TASK BRIEF
For the material below, return exactly the lines starting at the one holding "At the r²SCAN level, Sn2SiGe3" and ending at the one holding "At the r²SCAN+rVV10 level, Ag", counting both as part of the range.

EXTRACTED MATERIAL
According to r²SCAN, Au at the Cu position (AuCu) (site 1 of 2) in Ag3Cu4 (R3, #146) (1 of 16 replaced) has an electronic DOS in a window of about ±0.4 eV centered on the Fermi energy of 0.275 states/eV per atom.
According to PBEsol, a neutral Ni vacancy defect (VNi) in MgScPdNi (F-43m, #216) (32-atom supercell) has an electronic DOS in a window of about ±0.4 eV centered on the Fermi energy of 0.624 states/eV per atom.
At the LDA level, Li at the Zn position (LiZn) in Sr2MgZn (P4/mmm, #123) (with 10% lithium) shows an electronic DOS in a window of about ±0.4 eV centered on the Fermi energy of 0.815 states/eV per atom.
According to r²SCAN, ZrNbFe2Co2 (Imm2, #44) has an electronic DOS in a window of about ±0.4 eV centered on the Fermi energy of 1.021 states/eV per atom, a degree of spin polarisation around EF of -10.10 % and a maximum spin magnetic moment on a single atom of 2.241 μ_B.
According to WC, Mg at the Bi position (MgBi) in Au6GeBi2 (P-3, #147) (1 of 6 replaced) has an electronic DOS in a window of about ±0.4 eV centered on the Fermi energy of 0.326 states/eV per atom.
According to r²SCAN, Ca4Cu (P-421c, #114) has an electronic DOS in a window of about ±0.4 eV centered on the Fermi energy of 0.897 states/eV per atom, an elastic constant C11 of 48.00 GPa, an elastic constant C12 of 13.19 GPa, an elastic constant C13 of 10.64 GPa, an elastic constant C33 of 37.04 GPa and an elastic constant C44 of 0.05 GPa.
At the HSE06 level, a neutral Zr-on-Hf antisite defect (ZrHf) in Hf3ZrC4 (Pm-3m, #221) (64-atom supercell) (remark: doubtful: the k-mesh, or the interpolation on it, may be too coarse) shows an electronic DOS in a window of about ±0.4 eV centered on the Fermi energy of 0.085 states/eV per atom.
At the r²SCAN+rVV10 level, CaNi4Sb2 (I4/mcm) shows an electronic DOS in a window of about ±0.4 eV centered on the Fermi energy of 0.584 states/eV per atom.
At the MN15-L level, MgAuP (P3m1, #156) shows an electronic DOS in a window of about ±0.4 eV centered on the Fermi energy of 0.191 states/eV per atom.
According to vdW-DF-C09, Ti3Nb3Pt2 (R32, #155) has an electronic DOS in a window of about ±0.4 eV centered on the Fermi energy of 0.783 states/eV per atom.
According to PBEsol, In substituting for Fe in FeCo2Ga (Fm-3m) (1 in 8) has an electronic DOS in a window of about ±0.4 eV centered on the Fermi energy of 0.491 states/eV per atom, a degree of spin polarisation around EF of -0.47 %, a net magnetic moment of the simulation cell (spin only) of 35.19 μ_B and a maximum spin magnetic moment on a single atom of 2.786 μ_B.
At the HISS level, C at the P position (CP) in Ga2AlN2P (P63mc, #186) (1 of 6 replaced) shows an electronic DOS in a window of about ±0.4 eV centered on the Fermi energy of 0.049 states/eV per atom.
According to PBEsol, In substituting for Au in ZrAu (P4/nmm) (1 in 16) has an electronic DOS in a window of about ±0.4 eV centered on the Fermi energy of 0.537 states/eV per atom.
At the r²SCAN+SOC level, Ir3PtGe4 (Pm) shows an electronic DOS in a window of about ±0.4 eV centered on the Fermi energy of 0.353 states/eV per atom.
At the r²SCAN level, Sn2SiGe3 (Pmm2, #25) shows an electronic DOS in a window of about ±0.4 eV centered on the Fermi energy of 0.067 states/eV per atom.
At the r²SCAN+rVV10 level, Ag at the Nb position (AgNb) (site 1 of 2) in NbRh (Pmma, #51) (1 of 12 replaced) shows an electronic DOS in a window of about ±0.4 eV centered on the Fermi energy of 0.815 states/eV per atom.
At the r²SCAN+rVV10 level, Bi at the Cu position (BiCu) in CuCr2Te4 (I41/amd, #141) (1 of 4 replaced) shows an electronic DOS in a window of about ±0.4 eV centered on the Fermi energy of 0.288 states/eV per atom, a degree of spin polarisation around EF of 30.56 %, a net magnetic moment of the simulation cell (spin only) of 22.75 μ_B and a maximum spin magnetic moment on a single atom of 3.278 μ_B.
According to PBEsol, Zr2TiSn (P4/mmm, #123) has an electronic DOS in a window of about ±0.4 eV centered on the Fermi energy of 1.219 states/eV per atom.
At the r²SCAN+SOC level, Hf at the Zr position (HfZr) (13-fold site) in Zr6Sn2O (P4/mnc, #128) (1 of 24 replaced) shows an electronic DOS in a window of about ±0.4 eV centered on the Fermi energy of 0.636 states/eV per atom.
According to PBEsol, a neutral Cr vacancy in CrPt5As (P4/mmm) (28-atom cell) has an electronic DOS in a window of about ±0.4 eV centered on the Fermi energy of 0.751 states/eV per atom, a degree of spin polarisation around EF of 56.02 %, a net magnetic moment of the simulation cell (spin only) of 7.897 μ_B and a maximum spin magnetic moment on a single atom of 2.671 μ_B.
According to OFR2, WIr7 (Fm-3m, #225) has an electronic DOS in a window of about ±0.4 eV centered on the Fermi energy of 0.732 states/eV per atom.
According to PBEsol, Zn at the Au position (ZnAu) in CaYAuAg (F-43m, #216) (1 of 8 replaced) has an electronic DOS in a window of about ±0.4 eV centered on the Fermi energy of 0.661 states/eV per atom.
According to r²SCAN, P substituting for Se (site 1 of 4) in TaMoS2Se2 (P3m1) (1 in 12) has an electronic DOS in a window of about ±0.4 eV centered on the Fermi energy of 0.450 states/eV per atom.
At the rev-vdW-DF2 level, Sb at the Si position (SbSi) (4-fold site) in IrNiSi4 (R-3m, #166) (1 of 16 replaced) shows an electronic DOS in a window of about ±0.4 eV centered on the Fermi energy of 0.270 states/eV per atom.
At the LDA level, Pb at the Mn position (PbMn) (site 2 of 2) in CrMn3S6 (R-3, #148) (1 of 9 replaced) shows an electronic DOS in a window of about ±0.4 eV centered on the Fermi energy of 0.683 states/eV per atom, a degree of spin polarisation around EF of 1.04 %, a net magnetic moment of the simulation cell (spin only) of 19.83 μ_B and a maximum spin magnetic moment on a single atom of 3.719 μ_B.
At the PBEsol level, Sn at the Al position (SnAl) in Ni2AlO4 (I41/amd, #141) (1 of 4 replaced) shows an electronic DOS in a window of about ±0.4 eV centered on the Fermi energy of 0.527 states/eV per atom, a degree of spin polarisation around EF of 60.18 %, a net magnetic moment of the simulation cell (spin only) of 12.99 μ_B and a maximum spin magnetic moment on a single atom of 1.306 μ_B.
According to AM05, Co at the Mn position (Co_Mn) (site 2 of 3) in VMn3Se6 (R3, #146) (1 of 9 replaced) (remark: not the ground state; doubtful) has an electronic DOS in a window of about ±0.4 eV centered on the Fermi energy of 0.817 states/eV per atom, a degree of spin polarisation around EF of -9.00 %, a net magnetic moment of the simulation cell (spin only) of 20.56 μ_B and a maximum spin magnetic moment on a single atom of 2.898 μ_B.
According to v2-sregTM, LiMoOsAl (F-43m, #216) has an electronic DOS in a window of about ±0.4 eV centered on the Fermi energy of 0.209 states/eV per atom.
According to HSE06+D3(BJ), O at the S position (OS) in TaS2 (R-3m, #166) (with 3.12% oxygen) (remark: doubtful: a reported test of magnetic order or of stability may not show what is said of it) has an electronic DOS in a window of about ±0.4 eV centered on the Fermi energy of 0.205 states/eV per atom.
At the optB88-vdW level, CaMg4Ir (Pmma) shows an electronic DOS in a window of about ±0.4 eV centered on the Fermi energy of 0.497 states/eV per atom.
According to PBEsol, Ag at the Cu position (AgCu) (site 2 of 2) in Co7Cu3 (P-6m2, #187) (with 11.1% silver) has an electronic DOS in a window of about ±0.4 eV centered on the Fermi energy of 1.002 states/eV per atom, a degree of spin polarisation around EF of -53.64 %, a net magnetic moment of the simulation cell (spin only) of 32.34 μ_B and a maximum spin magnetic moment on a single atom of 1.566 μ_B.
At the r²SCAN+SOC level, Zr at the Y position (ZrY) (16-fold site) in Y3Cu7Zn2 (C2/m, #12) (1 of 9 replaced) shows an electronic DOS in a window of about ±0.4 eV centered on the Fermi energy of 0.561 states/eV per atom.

FINAL ANSWER
At the r²SCAN level, Sn2SiGe3 (Pmm2, #25) shows an electronic DOS in a window of about ±0.4 eV centered on the Fermi energy of 0.067 states/eV per atom.
At the r²SCAN+rVV10 level, Ag at the Nb position (AgNb) (site 1 of 2) in NbRh (Pmma, #51) (1 of 12 replaced) shows an electronic DOS in a window of about ±0.4 eV centered on the Fermi energy of 0.815 states/eV per atom.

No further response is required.